### What to do
From the line that contains "conductivity 1.49 W/(m K) |" to the last line of the entries, write each line out exactly; include both ends and nothing else.

===== Data for this exercise

Estimates from a network trained on simulations for possibly hypothetical materials (not simulated directly)

When melt-quenched amorphous Al34As54S12 is calculated with ML-r²SCAN+rVV10 (remark: a learned potential made the glass), the mass density ρm is 4.03 g/cm³.
When CuPd2Ru2 [Cmcm] is calculated with ML-r²SCAN, quasi-harmonic to first order, the r2SCAN-calculated average linear thermal expansivity at T = 300 K is 10.8 ppm/K.
When melt-quenched amorphous Al0.78Hf0.15Ti0.07O1.61 is calculated with ML-r2SCAN (remark: a learned potential made the glass), the static dielectric constant ε0 is 11.2.
When Mg3Mn3Rh8Zn [Cmm2] is calculated with ML-r2SCAN, the estimated bandgap energy is 0.00 eV.
We ran ML-r2SCAN on RhPd3Sb2 [C2/m] and found that its bulk modulus B is 150 GPa.
When Hf3NPt(011) [Cmcm] is calculated with ML-r2SCAN, the surface energy σ is 2.16 J m⁻².
We ran ML-HSE06 on BeCrDy3S7 [P63] and found that its high-frequency dielectric constant is 6.78.
We ran an ML model of a dielectric-dependent hybrid with spin–orbit coupling on KSbO3/CaZrO3 on CaHf0.5Sn0.5O3(001) (remark: this method failed a lab check) and found that its valence band offset of KSbO3 with respect to CaZrO3 is -0.09 eV.
We ran ML-r2SCAN on Ir4AsP [P4/mmm] and found that its shear elastic modulus is 91 GPa.
When the amorphous SiO2/HfO2 interface modified by an oxide layer of 75 at.% Ce and 25 at.% Te on a cation basis is calculated with ML-r2SCAN (remark: a learned potential made the glass; this method failed a lab check; the HfO2 is largely crystalline), the ΔVT is -0.560 V.
When hexagonal V2AlC (0001) with a cubic MgAl2O4 (111) overlayer, lattice match 2 is calculated with ML-r²SCAN+rVV10 (remark: this method failed a lab check), the work of separation is 3.21 J m⁻².
We ran ML-r²SCAN+rVV10 with HSE06 band edges on Au (001) on a CaSnO3 (001) substrate and found that its electron Schottky barrier is 1.30 eV.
Estimates from a network trained on simulations for materials that may not exist (not first-principles results).

Calculations on a crystalline Ni3Ti gate on Al2O3 with ML-r2SCAN (remark: a learned potential made the glass) yield an unrelaxed W_sep of 2.98 J/m². Calculations on Rb2VI4Br2 (P-1) with ML-r²SCAN+U+rVV10 yield an electron effective mass m* of 2.21 m₀. With ML-r2SCAN, we obtain for PtCuZn2 (P4/mmm) an ωp of 7.71 eV. With ML-r²SCAN+rVV10, we obtain for orthorhombic LiC(101) deposited on cubic TiC(100) (remark: this method failed a lab check) a work of separation W_sep of 1.05 J/m². With ML-r2SCAN, we obtain for non-crystalline Y2O3–Ta2O5–Al2O3–SiO2 (37.7 mol% Y2O3, 27.4 mol% Ta2O5, 23.6 mol% Al2O3, 11.3 mol% SiO2) (remark: a learned potential made the glass) a formation energy per atom of -3.32 eV atom⁻¹. With ML-r²SCAN+rVV10, we obtain for TiSe7Br10Cl7 (P2_1/c) a modulus of elasticity in shear of 5.6 GPa. Calculations on amorphous As9Ge5Sb7Te79 with an ML model of a learned potential yield a density of 5.73 g cm⁻³. With ML-r²SCAN+rVV10, we obtain for F-43m GaAs(110) on Fddd TiGe2(010) (remark: this method failed a lab check) a work of separation W_sep of 1.40 J/m². Calculations on the junction between MgS and In0.3125Al0.5625Ga0.125As0.3125P0.6875, strained to GaAs (110) with ML-HSE06 + spin-orbit coupling (remark: this method failed a lab check) yield a valence band offset Ev(MgS) − Ev(In0.3125Al0.5625Ga0.125As0.3125P0.6875) of -2.17 eV. Calculations on non-crystalline Si19As14S67 (at.%) with ML-r²SCAN+D3 (remark: a learned potential made the glass) yield a predicted band gap excluding tail states of 2.63 eV. With ML-HSE06 on a learned potential's paths, we obtain for V_Cd migration in Mn5Cd4W6S10O24 (P-1) (ion charge: 2, path: the easiest) a migration energy of 1.19 eV. Calculations on a La3Ti gate on HfSiO4, with 7 O/nm² at the interface with ML-r2SCAN (remark: a learned potential made the glass; this method failed a lab check) yield an effective work function of the metal on the dielectric of 3.61 eV.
Learned estimates of DFT results (not first-principles results)

We ran ML-r2SCAN+rVV10 on the TaIrTe4 bilayer (remark: this method failed a lab check) and found that its ideal work of separation is 0.353 J m⁻².
When rhombohedral Bi2Te2Se(0001) covered by tetragonal Bi2OS2(001), lattice match 2 is calculated with ML-r2SCAN+rVV10 with HSE06 band edges, the valence band offset of Bi2OS2 with respect to Bi2Te2Se is -0.11 eV.
When a dilute Ag solute in Ir (iridium) (space group Pm-3n) is calculated with ML-r²SCAN, the heat of solution with respect to the pure elemental solute is 1.63 eV.
When In vacancy in Ba8In8O19 (space group Cm) (in the growth that favours it most) is calculated with ML-r2SCAN with HSE06 band edges (remark: further charges may be stable), the ΔHf (EF = E_VBM + Eg/2) is 4.10 eV.
When AlGeP3 (space group Pnma) is calculated with ML-HSE06, the electronic dielectric constant is 12.3.
We ran an ML model of a learned potential on amorphous Ga–Ge–Te–Se–S (29 at.% Ga, 12 at.% Ge, 23 at.% Te, 21 at.% Se and 15 at.% S) and found that its dens. is 4.57 g/cc.
We ran ML-r²SCAN on Mg3Sc2N4 (space group C2/m) (at 300 K) and found that its lattice contribution to thermal conductivity in the isotopically pure limit is 12.2 W m-1 K-1.
When ScMg2Pt (space group Cmcm) is calculated with ML-r²SCAN, the bulk modulus B0 is 78 GPa.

Values estimated by a neural network for materials that may not exist (not first-principles results):

| crystal | functional | remark | interface separation energy [J/m2] |
|---|---|---|---|
| Bi(0001) on a LaOCl(001) substrate | ML-r2SCAN+rVV10 | this method failed a lab check | 0.24 |
| Pb(001) on a SrHfO₃(001) substrate | ML-r2SCAN+rVV10 | this method failed a lab check | 0.55 |
| Ni(001) on an YTaO₄(010) substrate | ML-r2SCAN+rVV10 | this method failed a lab check | 1.15 |
| CuPd(110) on a TiSi-terminated Ti₅Si₃(0001) substrate | ML-r2SCAN+rVV10 | this method failed a lab check | 3.87 |
| CuPd(110) on a KCl(001) substrate | ML-r2SCAN+rVV10 | this method failed a lab check | 0.52 |
| Al₃Sc(111) on a Zr-terminated CaZrO₃(010) substrate | ML-r2SCAN+rVV10 | this method failed a lab check | 1.32 |
| Na(110) on a LaScO₃(001) substrate | ML-r2SCAN+rVV10 | this method failed a lab check | 0.63 |
| TiAl(101) on a MoO₂(010) substrate | ML-r2SCAN+rVV10 | this method failed a lab check | 3.31 |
crystalline AgTi gate on Al2O3 by ML-r2SCAN meta-GGA (remark: a learned potential made the glass; this method failed a lab check) => effective work function 3.82 eV
crystalline W3AlN4 gate on HfO2 by ML-r2SCAN meta-GGA (remark: a learned potential made the glass; this method failed a lab check) => effective work function 4.20 eV
VZn gate on Al2O3 by ML-r2SCAN meta-GGA (remark: a learned potential made the glass; this method failed a lab check) => effective work function 3.88 eV
crystalline MoAg gate on ZrO2 by ML-r2SCAN meta-GGA (remark: a learned potential made the glass; this method failed a lab check) => effective work function 3.91 eV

Estimates from a network trained on simulations for possibly hypothetical materials (not calculations):

Y2W2O9 in P-1, Y migration by the vacancy mechanism, charge: 3, path: the easiest by ML-HSE06 on a learned potential's paths => migration energy 2.67 eV
Bi₃O₄ (bismuth oxide) in P2₁/c, no. 14, O vacancy (V(O)) diffusion, ion charge: -2, path: the easiest by ML-r2SCAN+rVV10 on a learned potential's paths => migration energy 0.61 eV
SrIrO3 in Cmcm, Sr migration by the vacancy mechanism, path: the easiest by ML-r2SCAN on a learned potential's paths => migration energy 1.57 eV
RbBa₂Nb₃O₁₀ (rubidium barium niobium oxide) in P4/mmm, no. 123, Rb vacancy (V(Rb)) diffusion, ion charge: 2, path: the easiest by ML-r2SCAN on a learned potential's paths => migration energy 1.78 eV
U₂PdC₂ (uranium palladium carbide) in I4/mmm, no. 139, Pd interstitial migration, path: the easiest by ML-r2SCAN on a learned potential's paths => migration energy 0.39 eV
Ba₃Ni₂PtO₉ (barium nickel platinum oxide) in Pnma, no. 62, O vacancy (V(O)) diffusion, ion charge: -2, path: the easiest by ML-HSE06 on a learned potential's paths => migration energy 1.11 eV
Be2TiO4 in Fd-3m, Be migration by the vacancy mechanism, charge: 2, path: the easiest by ML-r2SCAN on a learned potential's paths => migration energy 1.13 eV
LaFeO₃ (lanthanum iron oxide) in Pm3̄m, no. 221, O vacancy (V(O)) diffusion, ion charge: -2, path: the easiest by ML-r2SCAN on a learned potential's paths => migration energy 0.51 eV
Tb₃Sm₂O₁₀ (terbium samarium oxide) in P1̄, no. 2, O vacancy (V(O)) diffusion, ion charge: -2, path: the easiest by ML-HSE06 on a learned potential's paths => migration energy 0.92 eV
AsPZn₃ in P2₁/m, no. 11, As vacancy (V(As)) diffusion, ion charge: 3, path: the easiest by ML-HSE06 on a learned potential's paths => migration energy 0.98 eV
ZnNiO₃ (zinc nickel oxide) in R3̄, no. 148, Zn vacancy (V(Zn)) diffusion, ion charge: 2, path: the easiest by ML-HSE06 on a learned potential's paths => migration energy 1.02 eV
Nd-Th-Ni compound NdThNi₄ in Pmmn, no. 59, Ni vacancy (V(Ni)) diffusion, path: the easiest by ML-r2SCAN on a learned potential's paths => migration energy 0.90 eV
Be₃WN₄ (beryllium tungsten nitride) in Pmn2₁, no. 31, Be interstitial migration, ion charge: 2, path: the easiest by ML-HSE06 on a learned potential's paths => migration energy 0.82 eV
SrLu₂O₄ (strontium lutetium oxide) in Cmcm, no. 63, Sr vacancy (V(Sr)) diffusion, ion charge: 2, path: the easiest by ML-HSE06 on a learned potential's paths => migration energy 1.18 eV
KSe₃SiV in Cm, no. 8, K interstitial migration, ion charge: 1, path: the easiest by ML-HSE06 on a learned potential's paths => migration energy 0.27 eV
SrGa₂Ta₂O₉ (strontium gallium tantalum oxide) in Cmc2₁, no. 36, Sr vacancy (V(Sr)) diffusion, ion charge: 2, path: the easiest by ML-HSE06 on a learned potential's paths => migration energy 3.76 eV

Estimates, from a fitted model

Columns: ML-estimated forbidden gap [eV]; ML-estimated Young modulus [GPa]; ML-estimated rigidity modulus [GPa]; ML-estimated melting point [kelvin]
SrTi₂Zn₂O₇: 3.22, 193, 74, 1653
TiNd3S6: 0.91, 95, 37.4, 1816
MgTe₁.₆W₀.₄O₅: 3.76, 86, 34.2, 1214
Sr₃Dy₂P₄S₁₆: 3.14, 46.6, 18.3, 1227
Ce₈Bi₂S₁₅: 1.37, 83, 32.2, 1811
MgB2S4: 3.74, 83, 32.0, 1113
Al0.9Ga0.1As0.3Sb0.7: 1.51, 82, 33.7, 1278
VLi₂I₃O₁₁: 2.56, 51, 20.5, 726
HgH₄Ca₃SBrN₃: 2.74, 49.7, 19.4, 1041
NdP₂F₁₃: 10.36, 27.3, 11.1, 441
AuO₅Cu₄Cl₄: 1.54, 43.4, 16.6, 737
Pr₄Ti₂CuAg₂O₁₂: 2.00, 151, 58, 1722
NaAl₀.₄Ga₀.₆Sr₂O₅: 4.19, 110, 44.1, 1607
rhombohedral LiErSe₂ [R3̄m, no. 166]: 2.83, 69, 28.2, 1723
NaGeBiS₄: 1.89, 35.7, 14.3, 935
BaTi₀.₉₆Ta₀.₀₄O₃: 3.23, 190, 74, 1895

Estimates from a network trained on simulations for possibly hypothetical materials (not first-principles results)

According to ML-DFT-r2SCAN, YSc4Ga15 in P4/mmm has a theoretical density of 6.27 g/cm3.
According to ML-r²SCAN+rVV10, ZnRu₁₆Br₃₁ in R3m, #160 has a theoretical density of 5.99 g/cm3.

Predictions of a model fitted to DFT (not simulated directly)

With ML-r2SCAN meta-GGA, we obtain for Mo$_{2}$C in contact with InGaAs$_{2}$(001) an interfacial energy per unit area (γ$_{int}$) of 1.57 J/m^2.

Calculations on Sr₂CoWO₆ (space group No. 2) with ML-r2SCAN+U (remark: without LO-TO splitting) yield a highest-frequency Γ mode without LO–TO splitting of 835 cm^-1.

Calculations on a trigonal CaMg$_{2}$As$_{2}$(0001)/orthorhombic LaYO$_{3}$(100) stack, fit 2 with ML-r2SCAN+rVV10 with HSE06 band edges yield a valence-band offset (CaMg$_{2}$As$_{2}$ minus LaYO$_{3}$) of 3.11 eV.

With ML-r2SCAN+rVV10, we obtain for Sb(0001) on GaPO4(01−12) (berlinite structure) (remark: this method failed a lab check) a W$_{sep}$ of 0.29 J/m^2.

Calculations on barium on the arsenic site in CdSiAs$_{2}$ (space group Pca2$_{1}$, no. 29) with ML-HSE06 hybrid DFT (remark: further charges may be stable) yield a (0/+) thermodynamic transition level above the valence band edge of 0.79 eV.

With ML-r2SCAN+rVV10 with HSE06 band edges, we obtain for a tetragonal LaOCl(001)/orthorhombic MgB$_{7}$(010) stack a valence-band offset (LaOCl minus MgB$_{7}$) of -3.48 eV.

With ML-r2SCAN+rVV10, we obtain for C$_{14}$H$_{10}$N$_{8}$S$_{2}$ (space group P-1, no. 2) an average electron effective mass of 4.7 m_e.

Calculations on La$_{10}$Hf$_{2}$Zr$_{3}$Te$_{5}$O$_{20}$ (space group Pbcm, no. 57) with ML-DD-RSH-CAM with spin-orbit coupling yield an estimated E$_{g}$ of 2.44 eV.

Calculations on Na$_{2}$Ir$_{2}$O$_{7}$ (space group Imma, no. 74) with ML-r2SCAN meta-GGA yield a shear modulus of 78 GPa.

With ML-HSE06 hybrid DFT, we obtain for Rb$_{9}$La$_{4}$Nb$_{9}$B$_{2}$O$_{36}$ (space group P-6, no. 174) an estimated E$_{g}$ of 4.00 eV.

With ML-r2SCAN meta-GGA, we obtain for La$_{3}$O$_{3}$(O$_{2}$)$_{2}$ (space group Cm, no. 8) a formation energy from the elements of -2.75 eV atom⁻¹.

Calculations on monolayer SnS on PdBi2 with ML-r2SCAN+rVV10 yield an unrelaxed work of separation W$_{sep}$ of 0.41 J/m^2.

Calculations on Pm-3m KMgF3(100) on P4/nmm LaSF(001) with ML-r2SCAN+rVV10 with HSE06 band edges yield a valence-band offset (KMgF$_{3}$ minus LaSF) of -2.55 eV.

Calculations on amorphous Fe68B18P9Co5 with ML-r2SCAN meta-GGA (remark: a learned potential made the glass) yield an energy of formation from the elements of -0.05 eV atom⁻¹.

Calculations on the (10-1) face of LiAgSn$_{2}$F$_{10}$·2H$_{2}$O (space group C2/m, no. 12) with ML-r2SCAN meta-GGA yield an ionization energy of 7.17 eV.

Calculations on a native oxygen interstitial in SrLa$_{3}$RuO$_{9}$ (space group Fdd2, no. 43) with an ML model of the study of a defect (r2SCAN, against HSE06's band edges) (remark: further charges may be stable) yield a mid-gap defect formation energy in the most favourable chemical-potential limit of 1.52 eV.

# Properties predicted by machine learning for real and hypothetical materials

We ran ML-r2SCAN+rVV10 with HSE06 band edges on PbWO4(101) with a Ta(110) overlayer and found that its electron barrier height is 1.3 eV.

Neural-network predictions for real and hypothetical materials (not calculations):

| crystal | space group | system | functional | remark | result |
|---|---|---|---|---|---|
| PdS | P4_2/mmc | - | ML-r²SCAN+rVV10 | - | plasma frequency ω_p 0.6 eV |
| interface of CdSTe (43.75% Te) with Al0.4375Ga0.5625As0.5Sb0.5, pseudomorphic on InP(001) | - | - | ML-HSE06+SOC | this method failed a lab check | valence band offset ΔE_v (positive if lower in the second layer) -0.6 eV |
| La0.5Y0.5InO3/SrZr0.25Sn0.75O3 on KNbO3(001) | - | - | an ML model of a dielectric-dependent hybrid+SOC | this method failed a lab check | conduction band offset ΔE_c (positive if lower in the first layer) -0.1 eV |
| ordered AlSb0.125P0.875 | F-43m | point defect Sb_{Al}, growth conditions giving the lowest defect formation energy | ML-r²SCAN with HSE06 band edges | further charges may be stable | defect formation enthalpy with the Fermi energy at midgap 1.9 eV |
| Ba2Ge2Au4SeS7 | P-1 | T/K = 300 | ML-DFT (r2SCAN) | - | lattice contribution to thermal conductivity in the isotopically pure limit 0.7 W/(m K) |
| Zr7PbW4O48P8 | P1 | - | ML-hybrid DFT (HSE06) | - | predicted electronic band gap 4.2 eV |
| CsLiThSe3 | Cmcm | - | ML-hybrid DFT (HSE06) | - | predicted electronic band gap 3.2 eV |
| interface of KTa0.5Sb0.5O3 with NaTa0.25Sb0.75O3, pseudomorphic on PbTiO3(001) | - | - | an ML model of a dielectric-dependent hybrid+SOC | this method failed a lab check | conduction band offset ΔE_c (positive if lower in the first layer) -1.3 eV |
| Sn3Bi6BO13 | Cc | - | ML-DFT (r2SCAN) | - | static dielectric constant κ 30 |
| AlZn6Mn | P4/mmm | - | ML-DFT (r2SCAN) | - | E_f 0.0 eV per atom |
| AlAs(110) [F-43m] covered by PdTe(10-10) [P6_3/mmc] | - | - | ML-r²SCAN+rVV10 with HSE06 band edges | this method failed a lab check | E_c − E_F at the interface 1.1 eV |
| RuS2 | C2/m | - | ML-r²SCAN+rVV10 | - | electron band mass 0.8 m0 |
| Immm CsS(011) on F-43m LiZnP(110) | - | - | ML-r²SCAN+rVV10 with HSE06 band edges | - | valence band offset ΔE_v (positive if lower in the substrate) -1.1 eV |
| amorphous SiO2/HfO2 interface modified by an oxide layer of 75 at.% Ga and 25 at.% P on a cation basis | - | - | ML-DFT (r2SCAN) | a learned potential made the glass; this method failed a lab check; the HfO2 is largely crystalline | ΔV_th 0.00 V |
| In0.57Zn0.43Ox glass | - | - | ML-DFT (r2SCAN) | a learned potential made the glass | static k value 15 |
| TaC on a Ge(001) substrate | - | - | ML-r²SCAN with HSE06 band edges | this method failed a lab check | E_c − E_F at the interface 0.6 eV |
| MgCd7Te16 | R-3 | temperature: 300 | ML-r²SCAN+rVV10 | - | mean κ_lat at 300 K with no phonon–isotope scattering (r2SCAN phonon BTE) 0.7 W/(m K) |
| Co5RhSe8 | F-43m | - | ML-hybrid DFT (HSE06) | - | predicted electronic band gap 0.0 eV |
| Mo3Sn4Dy3Sr2O18 | P2_1/c | - | ML-DFT (r2SCAN) | 4f levels left out | predicted electronic band gap 0.1 eV |
| interface of β-(Al0.75In0.25)2O3 with β-AlGaO3, pseudomorphic on β-In0.25Ga1.75O3(010) | - | - | an ML model of a dielectric-dependent hybrid+SOC | this method failed a lab check | conduction band offset ΔE_c (positive if lower in the first layer) 0.2 eV |
| Sr3HfMn2P6Ru3 | P4/mmm | - | ML-PBEsol+SOC | - | room-temperature resistivity 55 micro-ohm cm |
| interface of ZnSSe (56.25% Se) with AlGaAs (25% Al), pseudomorphic on ZnS0.4375Se0.5625(001) | - | - | ML-HSE06+SOC | this method failed a lab check | conduction band offset ΔE_c (positive if lower in the first layer) 0.1 eV |
| Sr3P2O8(0001) [R-3m] covered by Ta2Ni(211) [I4/mcm] | - | - | ML-r²SCAN+rVV10 with HSE06 band edges | this method failed a lab check | E_c − E_F at the interface 2.5 eV |
| Zn2Mg5 (010) surface | Ibam | - | ML-DFT (r2SCAN) | - | surface energy 0.8 J m⁻² |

| compound | symmetry | case | method | result |
|---|---|---|---|---|
| ZnBiKTe$_{3}$ | P2$_{1}$/m | at 300 K | ML-r2SCAN+rVV10 | isotopically pure lattice thermal conductivity 0.78 W/(m K) |
| Cs2Cd3S4 | Pnma | temperature: 300 | ML-r2SCAN+rVV10 | mean lattice thermal conductivity with one isotope of each element at 300 K by the Boltzmann equation in r2SCAN 0.56 W/(m K) |
| La$_{2}$BaF$_{8}$ | C2/m | at 300 K | ML-r2SCAN | isotopically pure lattice thermal conductivity 1.95 W/(m K) |
| Ga$_{8}$ZnBe$_{3}$O$_{16}$ | I$\bar{4}$ | at 300 K | ML-r2SCAN | isotopically pure lattice thermal conductivity 19.3 W/(m K) |
| monoclinic CaWMoO7 | P2_1/c | temperature: 300 | ML-r2SCAN | mean lattice thermal conductivity with one isotope of each element at 300 K by the Boltzmann equation in r2SCAN 0.92 W/(m K) |
| MgCaBaP$_{2}$ | P3m1 | temperature: 300 | ML-r2SCAN | mean lattice thermal conductivity with one isotope of each element at 300 K by the Boltzmann equation in r2SCAN 3.4 W/(m K) |
| NiAg$_{2}$GeS$_{4}$ | P1 | at 300 K | ML-r2SCAN | isotopically pure lattice thermal conductivity 0.66 W/(m K) |
| Zn5Se4S | R3m | temperature: 300 | ML-r2SCAN | mean lattice thermal conductivity with one isotope of each element at 300 K by the Boltzmann equation in r2SCAN 16.0 W/(m K) |
| BaCaMgSbP | Cmc21 | at 300 K | ML-r2SCAN+rVV10 | isotopically pure lattice thermal conductivity 2.57 W/(m K) |
| Cs$_{2}$B$_{2}$S$_{3}$O | P2$_{1}$/c | at 300 K | ML-r2SCAN | isotopically pure lattice thermal conductivity 0.45 W/(m K) |
| Tm$_{12}$BrCl$_{3}$O$_{16}$ | P2 | temperature: 300 | ML-r2SCAN | mean lattice thermal conductivity with one isotope of each element at 300 K by the Boltzmann equation in r2SCAN 4.4 W/(m K) |
| BaGa$_{2}$O$_{4}$ (barium gallate) | Cmcm | - | ML-r2SCAN | mean lattice thermal conductivity with one isotope of each element at 300 K by the Boltzmann equation in r2SCAN 2.83 W/(m K) |
| Al$_{2}$ZnGeN$_{4}$ | P$\bar{4}$2m | at 300 K | ML-r2SCAN | isotopically pure lattice thermal conductivity 94 W/(m K) |
| ZnInPO$_{8}$S | I$\bar{4}$m2 | at 300 K | ML-r2SCAN | isotopically pure lattice thermal conductivity 2.21 W/(m K) |
| Ga4TiO8 | C2/m | at 300 K | ML-r2SCAN | isotopically pure lattice thermal conductivity 9.4 W/(m K) |
| C8H5ClO3 | P21/c | - | ML-r2SCAN | mean lattice thermal conductivity with one isotope of each element at 300 K by the Boltzmann equation in r2SCAN 1.49 W/(m K) |
| SrRaSiO$_{4}$ | R3m | at 300 K | ML-r2SCAN | isotopically pure lattice thermal conductivity 1.47 W/(m K) |
| Ag$_{3}$CrAsO$_{5}$ | P$\bar{4}$3n | temperature: 300 | ML-r2SCAN | mean lattice thermal conductivity with one isotope of each element at 300 K by the Boltzmann equation in r2SCAN 1.10 W/(m K) |
| SrTiO$_{3}$ (strontium titanate) | Pnma | at 300 K | ML-r2SCAN | isotopically pure lattice thermal conductivity 3.3 W/(m K) |
| Sr2CuGe2O7 | P-421m | at 300 K | ML-r2SCAN | isotopically pure lattice thermal conductivity 1.03 W/(m K) |
| GaNaSe$_{2}$ | Pna2$_{1}$ | at 300 K | ML-r2SCAN | isotopically pure lattice thermal conductivity 1.49 W/(m K) |
| ZrTl$_{2}$Se$_{3}$ | P2$_{1}$/m | at 300 K | ML-r2SCAN+rVV10 | isotopically pure lattice thermal conductivity 0.77 W/(m K) |
| NiTiO3 | R3c | temperature: 300 | ML-r2SCAN | mean lattice thermal conductivity with one isotope of each element at 300 K by the Boltzmann equation in r2SCAN 12.8 W/(m K) |
| Sc4Al6Zn5O20 | P31c | at 300 K | ML-r2SCAN | isotopically pure lattice thermal conductivity 11.1 W/(m K) |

==========

### Task output
| GaNaSe$_{2}$ | Pna2$_{1}$ | at 300 K | ML-r2SCAN | isotopically pure lattice thermal conductivity 1.49 W/(m K) |
| ZrTl$_{2}$Se$_{3}$ | P2$_{1}$/m | at 300 K | ML-r2SCAN+rVV10 | isotopically pure lattice thermal conductivity 0.77 W/(m K) |
| NiTiO3 | R3c | temperature: 300 | ML-r2SCAN | mean lattice thermal conductivity with one isotope of each element at 300 K by the Boltzmann equation in r2SCAN 12.8 W/(m K) |
| Sc4Al6Zn5O20 | P31c | at 300 K | ML-r2SCAN | isotopically pure lattice thermal conductivity 11.1 W/(m K) |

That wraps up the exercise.